- **Task objective**
Locate, in the data below, the line that contains "Simulation summary" and the line that contains "3. Rb4HFBr2 (P2/m): r²SCAN"; reproduce exactly those two lines and every line between them, nothing more.

- **Records for this task**
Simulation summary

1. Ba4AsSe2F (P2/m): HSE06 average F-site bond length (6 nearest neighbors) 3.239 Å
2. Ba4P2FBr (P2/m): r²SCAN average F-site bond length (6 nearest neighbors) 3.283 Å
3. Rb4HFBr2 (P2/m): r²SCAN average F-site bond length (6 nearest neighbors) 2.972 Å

* * *

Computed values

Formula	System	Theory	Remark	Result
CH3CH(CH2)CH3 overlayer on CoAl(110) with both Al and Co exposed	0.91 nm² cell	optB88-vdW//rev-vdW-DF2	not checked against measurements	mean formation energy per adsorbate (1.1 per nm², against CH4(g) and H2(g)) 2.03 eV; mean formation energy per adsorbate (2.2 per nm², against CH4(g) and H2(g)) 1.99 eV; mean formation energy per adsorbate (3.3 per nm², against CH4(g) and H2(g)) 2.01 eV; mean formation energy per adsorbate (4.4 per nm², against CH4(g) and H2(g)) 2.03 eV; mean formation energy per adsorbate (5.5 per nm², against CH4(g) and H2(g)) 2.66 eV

- **Answer to the problem**
Simulation summary

1. Ba4AsSe2F (P2/m): HSE06 average F-site bond length (6 nearest neighbors) 3.239 Å
2. Ba4P2FBr (P2/m): r²SCAN average F-site bond length (6 nearest neighbors) 3.283 Å
3. Rb4HFBr2 (P2/m): r²SCAN average F-site bond length (6 nearest neighbors) 2.972 Å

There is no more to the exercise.